> **Your task**
Below are records; transcribe only the line with "Each is one" and those after it, through the last line, without any change.

--- The input Enclosed Below ---

Relaxed point defects in AlBO3 (Cc)

Each is one defect in a periodic cell, named by the atoms that it adds and removes. Nearby atoms may have rearranged, and its site needn't be the most stable one. Unless it was free, the lattice is the bulk crystal's, which may come from another functional.

One O vacancy (Al16B16O47), relaxed in r2SCAN:
79
Lattice="8.523 0 5.4113 17.1449 0 -0.011 17.1943 9.8293 -5.4278" pbc="T T T"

--- End of Enclosed The input ---

> **Finished task**
Each is one defect in a periodic cell, named by the atoms that it adds and removes. Nearby atoms may have rearranged, and its site needn't be the most stable one. Unless it was free, the lattice is the bulk crystal's, which may come from another functional.

One O vacancy (Al16B16O47), relaxed in r2SCAN:
79
Lattice="8.523 0 5.4113 17.1449 0 -0.011 17.1943 9.8293 -5.4278" pbc="T T T"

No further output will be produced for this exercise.